*Work to be completed*:
When you have gone through the entries below, state how many lines include the word "taken" and write nothing else.

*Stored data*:
Calculated properties

formula	space group	system	method	remark	result
single N-for-O substitution in an amorphous oxide with cation composition In:Ga:Zn = 4:1:1	-	on a threefold O site with In neighbors at 2.08, 2.12 and 2.13 Å in the pristine host, Fermi energy at the conduction band edge, with respect to ½N2 and ½O2	HISS	a learned potential made the glass; not checked against measurements, and a related check on crystals missed; one site in one model	formation energy (charge +1) 5.76 eV; formation energy (charge -1) 4.85 eV
third intermediate in the aqueous cleavage of the Si-O bond of Si(OSiH3)F2-OSiH3 (a cluster model of SiO2) by F⁻	-	3 further explicit waters, etchant at 1 mol/L, associative path; at this point: adduct	B3LYP-D4/C-PCM	-	Si-O distance (bond to the leaving group) 1.957 Å
F-covered monoclinic HfO2(-111), 18.3 F atoms/nm²	-	ligand transfer F* + Zn(CH3)2 → CH3* + ZnF(CH3), which hands CH3 to a top Hf atom (originally bonded to 5 F and 3 O), simulation cell with a 1.31 nm² cross-section parallel to the surface	rev-vdW-DF2//r2SCAN+rVV10	not checked against measurements; the starting site has a lower form; the surface is metastable, as it has a lower form	adsorption energy before reaction (negative if bound) -0.31 eV; reaction energy (from the separated reactants to the separated products) 1.19 eV; reaction energy (from the separated reactants to the adsorbed products, before desorption) -0.32 eV; desorption energy of the gaseous product 1.52 eV
α-GaN	-	Pd-on-Ga substitution, lowest-energy configuration for each charge state	HSE06	not checked against measurements	relaxation volume (charge 0) 5.3 Å³; slope of the formation energy with tensile biaxial strain in the (001) plane (charge 0) -96 meV/%; slope of the formation energy with tensile strain under uniaxial stress along [100] (charge 0) -33 meV/%
clean Cu(111)	-	dichlorobis(cyclopentadienyl)hafnium adsorbed on a full inhibitor layer of aniline (bound by aniline → C6H6N* + ½ H2; 5.4 per nm²), less one molecule per cell,, cell footprint 1.48 nm²	r2SCAN+rVV10	-	shortest distance from the molecule's Hf to an inhibitor's H 3.28 Å; height of the precursor's Hf above the undisturbed layer's top heavy atom 3.6 Å; net Bader charge of the adsorbed molecule 0.00 e
a free-standing (101) film of 4 cation layers cut from anatase (I41/amd) TiO2	-	2×1 cell, with 2 HF taken up on each face per 39 Å² cell	r2SCAN+rVV10	not checked against measurements	mean cation Bader charge in cation layer 1 (counted from the surface, mean of both faces) 2.38 e; mean cation Bader charge in cation layer 2 (counted from the surface, mean of both faces) 2.36 e
amorphous AlOF	-	reaction Al* + 3 F* + 2 NH3(g) → Al vacancy + AlF3(NH3)2(g) at a top Al atom (originally bonded to 4 F and 2 O), in a rebuilt form of the surface, 1.39 nm² cell	r2SCAN+rVV10	not checked against measurements; one site of one small amorphous model	overall reaction energy per atom removed 2.74 eV
the aqueous reaction H2O2 + SiH(OH)3 → H2O + Si(OH)4	-	undissociated molecules at 1 mol/L in pure water, no explicit solvent	PBE0-D3(BJ)/SMD//B3LYP-D4	checked against only a few measurements	Gibbs energy of reaction at 25 °C -440.1 kJ/mol
CCCHCHCC adsorbed on the Al/Ir-terminated IrAl(110) surface	-	-	RPBE//rev-vdW-DF2	the same calculation in rev-vdW-DF2 missed its lab check	formation energy (against CH4(g) and H2(g)) 10.16 eV
CHC(C)O* → CC(C)O* + H* on Ru(10-15)	-	-	harmonic transition-state theory on optB88-vdW//rev-vdW-DF2	the same calculation in rev-vdW-DF2 missed its lab check on barriers	log10 of the forward rate constant in s⁻¹ (200 °C) 6.9; log10 of the forward rate constant in s⁻¹ (300 °C) 8.1; log10 of the forward rate constant in s⁻¹ (400 °C) 8.9; log10 of the backward rate constant in s⁻¹ (300 °C, per site at unit coverages) 7.7
H-covered Si(001)-2×1, strained by −1.5% in its plane	-	reaction H* + H* → H2(g) (recombinative desorption) at neighbouring atoms of two dimers in one row (Si-H and Si-H), 2.29 nm² cell	r2SCAN+rVV10	this method missed its lab check on barriers	activation barrier 2.34 eV; reverse barrier (from the adsorbed products) 0.05 eV; overall barrier (largest rise from any state to a later one, desorption included) 2.34 eV
SrPt3Al2	P6/mmm	-	r2SCAN + spin-orbit coupling	not checked against measurements; the lattice has imaginary phonons at 295 K in one or more functionals	ballistic conductance per area (across the (0001) plane) 0.672 ×10¹⁵ S/m²; ballistic conductance per area (across the (10-10) plane) 0.217 ×10¹⁵ S/m²; ballistic conductance per area (across the (11-20) plane) 0.228 ×10¹⁵ S/m²; ballistic conductance per area (across the (10-11) plane) 0.563 ×10¹⁵ S/m²; ballistic conductance per area (mean over all planes) 0.417 ×10¹⁵ S/m²
a free-standing (110) film of 8 cation layers cut from polar orthorhombic (Pca21) ZrO2	-	polar axis c, with 1 NH3 taken up on each face per 37 Å² cell	r2SCAN+rVV10	not checked against measurements	surface stress along the cell's 5.08 Å edge (positive if tensile) -1.91 N/m; surface stress perpendicular to the cell's 5.08 Å edge (positive if tensile) 0.65 N/m; magnitude of the shear surface stress along the cell's 5.08 Å edge 0.01 N/m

*Solution*:
2